* [Requirement] Copy all the lines below without altering anything.

[Dataset excerpts]
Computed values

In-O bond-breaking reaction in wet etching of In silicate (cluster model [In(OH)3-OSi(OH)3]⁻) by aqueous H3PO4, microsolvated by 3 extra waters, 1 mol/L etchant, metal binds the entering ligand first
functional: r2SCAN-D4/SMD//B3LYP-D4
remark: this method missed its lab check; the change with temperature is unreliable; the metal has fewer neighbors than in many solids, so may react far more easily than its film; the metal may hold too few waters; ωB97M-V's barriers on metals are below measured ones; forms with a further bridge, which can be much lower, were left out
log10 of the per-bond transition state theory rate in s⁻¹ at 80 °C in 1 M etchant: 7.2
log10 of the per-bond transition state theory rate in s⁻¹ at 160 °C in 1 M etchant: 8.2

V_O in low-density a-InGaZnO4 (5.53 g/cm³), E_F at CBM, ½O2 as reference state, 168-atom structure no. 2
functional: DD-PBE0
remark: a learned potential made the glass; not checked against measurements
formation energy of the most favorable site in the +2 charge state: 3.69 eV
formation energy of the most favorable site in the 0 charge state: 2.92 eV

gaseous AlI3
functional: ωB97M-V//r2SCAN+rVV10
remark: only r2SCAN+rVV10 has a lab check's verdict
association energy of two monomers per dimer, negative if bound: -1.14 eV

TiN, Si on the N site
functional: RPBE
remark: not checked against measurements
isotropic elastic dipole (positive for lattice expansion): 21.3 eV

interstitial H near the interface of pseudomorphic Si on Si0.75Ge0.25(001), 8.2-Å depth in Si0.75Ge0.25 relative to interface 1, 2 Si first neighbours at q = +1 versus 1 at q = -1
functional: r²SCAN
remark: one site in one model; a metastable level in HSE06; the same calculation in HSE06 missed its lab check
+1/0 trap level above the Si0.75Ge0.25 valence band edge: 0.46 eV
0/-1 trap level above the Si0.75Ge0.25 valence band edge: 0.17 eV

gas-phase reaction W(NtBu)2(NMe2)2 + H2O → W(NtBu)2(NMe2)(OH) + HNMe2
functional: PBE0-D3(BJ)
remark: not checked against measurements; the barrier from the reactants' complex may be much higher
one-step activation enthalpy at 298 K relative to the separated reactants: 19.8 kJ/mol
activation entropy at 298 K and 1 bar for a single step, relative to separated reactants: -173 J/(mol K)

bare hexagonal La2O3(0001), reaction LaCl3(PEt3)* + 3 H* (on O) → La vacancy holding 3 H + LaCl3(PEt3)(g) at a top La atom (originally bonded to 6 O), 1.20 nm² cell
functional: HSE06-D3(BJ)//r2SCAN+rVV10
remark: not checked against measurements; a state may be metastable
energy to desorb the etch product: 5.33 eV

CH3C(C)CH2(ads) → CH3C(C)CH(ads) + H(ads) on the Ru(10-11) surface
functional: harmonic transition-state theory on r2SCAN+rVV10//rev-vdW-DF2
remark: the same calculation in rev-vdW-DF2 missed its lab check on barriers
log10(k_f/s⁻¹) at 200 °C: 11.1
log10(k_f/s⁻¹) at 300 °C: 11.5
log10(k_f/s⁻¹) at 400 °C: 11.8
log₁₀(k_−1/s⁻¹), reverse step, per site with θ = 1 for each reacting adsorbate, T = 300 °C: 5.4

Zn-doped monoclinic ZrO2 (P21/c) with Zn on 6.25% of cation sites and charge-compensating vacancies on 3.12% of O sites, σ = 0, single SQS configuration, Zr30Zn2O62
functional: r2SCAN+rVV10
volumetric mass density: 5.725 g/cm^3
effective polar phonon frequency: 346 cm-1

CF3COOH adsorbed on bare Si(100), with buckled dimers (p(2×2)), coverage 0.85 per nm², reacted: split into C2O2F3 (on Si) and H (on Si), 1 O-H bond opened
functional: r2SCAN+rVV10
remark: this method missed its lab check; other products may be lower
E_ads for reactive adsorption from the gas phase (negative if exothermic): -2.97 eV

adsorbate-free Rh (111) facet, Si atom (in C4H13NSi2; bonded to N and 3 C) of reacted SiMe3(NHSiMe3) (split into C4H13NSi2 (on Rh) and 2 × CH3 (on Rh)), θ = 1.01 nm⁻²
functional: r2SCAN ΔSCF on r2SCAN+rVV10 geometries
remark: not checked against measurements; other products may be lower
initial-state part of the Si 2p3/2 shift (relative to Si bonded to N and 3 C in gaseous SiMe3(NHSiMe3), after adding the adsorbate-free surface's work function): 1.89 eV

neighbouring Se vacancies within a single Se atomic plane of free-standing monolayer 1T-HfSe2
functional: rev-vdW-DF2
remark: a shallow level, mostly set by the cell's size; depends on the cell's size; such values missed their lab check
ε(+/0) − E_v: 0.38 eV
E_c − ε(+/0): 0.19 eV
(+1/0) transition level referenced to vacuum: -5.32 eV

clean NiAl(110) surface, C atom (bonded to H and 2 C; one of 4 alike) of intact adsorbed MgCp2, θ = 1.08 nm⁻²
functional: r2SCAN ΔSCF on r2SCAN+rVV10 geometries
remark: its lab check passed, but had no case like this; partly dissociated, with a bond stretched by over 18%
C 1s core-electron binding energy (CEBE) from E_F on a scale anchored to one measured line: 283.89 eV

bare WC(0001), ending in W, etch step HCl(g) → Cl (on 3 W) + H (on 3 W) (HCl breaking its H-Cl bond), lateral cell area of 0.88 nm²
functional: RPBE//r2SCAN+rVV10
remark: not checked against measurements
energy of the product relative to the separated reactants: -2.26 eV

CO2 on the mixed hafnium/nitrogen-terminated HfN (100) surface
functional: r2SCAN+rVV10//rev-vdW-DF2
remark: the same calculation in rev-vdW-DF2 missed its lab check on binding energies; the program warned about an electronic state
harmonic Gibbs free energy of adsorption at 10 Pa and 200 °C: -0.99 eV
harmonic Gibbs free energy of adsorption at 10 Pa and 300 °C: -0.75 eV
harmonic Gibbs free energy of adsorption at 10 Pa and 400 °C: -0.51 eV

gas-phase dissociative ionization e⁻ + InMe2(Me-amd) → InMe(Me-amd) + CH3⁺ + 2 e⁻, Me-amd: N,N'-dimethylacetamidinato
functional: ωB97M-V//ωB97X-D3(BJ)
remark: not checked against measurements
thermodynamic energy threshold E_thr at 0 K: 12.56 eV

* [Answer below]
Computed values

In-O bond-breaking reaction in wet etching of In silicate (cluster model [In(OH)3-OSi(OH)3]⁻) by aqueous H3PO4, microsolvated by 3 extra waters, 1 mol/L etchant, metal binds the entering ligand first
functional: r2SCAN-D4/SMD//B3LYP-D4
remark: this method missed its lab check; the change with temperature is unreliable; the metal has fewer neighbors than in many solids, so may react far more easily than its film; the metal may hold too few waters; ωB97M-V's barriers on metals are below measured ones; forms with a further bridge, which can be much lower, were left out
log10 of the per-bond transition state theory rate in s⁻¹ at 80 °C in 1 M etchant: 7.2
log10 of the per-bond transition state theory rate in s⁻¹ at 160 °C in 1 M etchant: 8.2

V_O in low-density a-InGaZnO4 (5.53 g/cm³), E_F at CBM, ½O2 as reference state, 168-atom structure no. 2
functional: DD-PBE0
remark: a learned potential made the glass; not checked against measurements
formation energy of the most favorable site in the +2 charge state: 3.69 eV
formation energy of the most favorable site in the 0 charge state: 2.92 eV

gaseous AlI3
functional: ωB97M-V//r2SCAN+rVV10
remark: only r2SCAN+rVV10 has a lab check's verdict
association energy of two monomers per dimer, negative if bound: -1.14 eV

TiN, Si on the N site
functional: RPBE
remark: not checked against measurements
isotropic elastic dipole (positive for lattice expansion): 21.3 eV

interstitial H near the interface of pseudomorphic Si on Si0.75Ge0.25(001), 8.2-Å depth in Si0.75Ge0.25 relative to interface 1, 2 Si first neighbours at q = +1 versus 1 at q = -1
functional: r²SCAN
remark: one site in one model; a metastable level in HSE06; the same calculation in HSE06 missed its lab check
+1/0 trap level above the Si0.75Ge0.25 valence band edge: 0.46 eV
0/-1 trap level above the Si0.75Ge0.25 valence band edge: 0.17 eV

gas-phase reaction W(NtBu)2(NMe2)2 + H2O → W(NtBu)2(NMe2)(OH) + HNMe2
functional: PBE0-D3(BJ)
remark: not checked against measurements; the barrier from the reactants' complex may be much higher
one-step activation enthalpy at 298 K relative to the separated reactants: 19.8 kJ/mol
activation entropy at 298 K and 1 bar for a single step, relative to separated reactants: -173 J/(mol K)

bare hexagonal La2O3(0001), reaction LaCl3(PEt3)* + 3 H* (on O) → La vacancy holding 3 H + LaCl3(PEt3)(g) at a top La atom (originally bonded to 6 O), 1.20 nm² cell
functional: HSE06-D3(BJ)//r2SCAN+rVV10
remark: not checked against measurements; a state may be metastable
energy to desorb the etch product: 5.33 eV

CH3C(C)CH2(ads) → CH3C(C)CH(ads) + H(ads) on the Ru(10-11) surface
functional: harmonic transition-state theory on r2SCAN+rVV10//rev-vdW-DF2
remark: the same calculation in rev-vdW-DF2 missed its lab check on barriers
log10(k_f/s⁻¹) at 200 °C: 11.1
log10(k_f/s⁻¹) at 300 °C: 11.5
log10(k_f/s⁻¹) at 400 °C: 11.8
log₁₀(k_−1/s⁻¹), reverse step, per site with θ = 1 for each reacting adsorbate, T = 300 °C: 5.4

Zn-doped monoclinic ZrO2 (P21/c) with Zn on 6.25% of cation sites and charge-compensating vacancies on 3.12% of O sites, σ = 0, single SQS configuration, Zr30Zn2O62
functional: r2SCAN+rVV10
volumetric mass density: 5.725 g/cm^3
effective polar phonon frequency: 346 cm-1

CF3COOH adsorbed on bare Si(100), with buckled dimers (p(2×2)), coverage 0.85 per nm², reacted: split into C2O2F3 (on Si) and H (on Si), 1 O-H bond opened
functional: r2SCAN+rVV10
remark: this method missed its lab check; other products may be lower
E_ads for reactive adsorption from the gas phase (negative if exothermic): -2.97 eV

adsorbate-free Rh (111) facet, Si atom (in C4H13NSi2; bonded to N and 3 C) of reacted SiMe3(NHSiMe3) (split into C4H13NSi2 (on Rh) and 2 × CH3 (on Rh)), θ = 1.01 nm⁻²
functional: r2SCAN ΔSCF on r2SCAN+rVV10 geometries
remark: not checked against measurements; other products may be lower
initial-state part of the Si 2p3/2 shift (relative to Si bonded to N and 3 C in gaseous SiMe3(NHSiMe3), after adding the adsorbate-free surface's work function): 1.89 eV

neighbouring Se vacancies within a single Se atomic plane of free-standing monolayer 1T-HfSe2
functional: rev-vdW-DF2
remark: a shallow level, mostly set by the cell's size; depends on the cell's size; such values missed their lab check
ε(+/0) − E_v: 0.38 eV
E_c − ε(+/0): 0.19 eV
(+1/0) transition level referenced to vacuum: -5.32 eV

clean NiAl(110) surface, C atom (bonded to H and 2 C; one of 4 alike) of intact adsorbed MgCp2, θ = 1.08 nm⁻²
functional: r2SCAN ΔSCF on r2SCAN+rVV10 geometries
remark: its lab check passed, but had no case like this; partly dissociated, with a bond stretched by over 18%
C 1s core-electron binding energy (CEBE) from E_F on a scale anchored to one measured line: 283.89 eV

bare WC(0001), ending in W, etch step HCl(g) → Cl (on 3 W) + H (on 3 W) (HCl breaking its H-Cl bond), lateral cell area of 0.88 nm²
functional: RPBE//r2SCAN+rVV10
remark: not checked against measurements
energy of the product relative to the separated reactants: -2.26 eV

CO2 on the mixed hafnium/nitrogen-terminated HfN (100) surface
functional: r2SCAN+rVV10//rev-vdW-DF2
remark: the same calculation in rev-vdW-DF2 missed its lab check on binding energies; the program warned about an electronic state
harmonic Gibbs free energy of adsorption at 10 Pa and 200 °C: -0.99 eV
harmonic Gibbs free energy of adsorption at 10 Pa and 300 °C: -0.75 eV
harmonic Gibbs free energy of adsorption at 10 Pa and 400 °C: -0.51 eV

gas-phase dissociative ionization e⁻ + InMe2(Me-amd) → InMe(Me-amd) + CH3⁺ + 2 e⁻, Me-amd: N,N'-dimethylacetamidinato
functional: ωB97M-V//ωB97X-D3(BJ)
remark: not checked against measurements
thermodynamic energy threshold E_thr at 0 K: 12.56 eV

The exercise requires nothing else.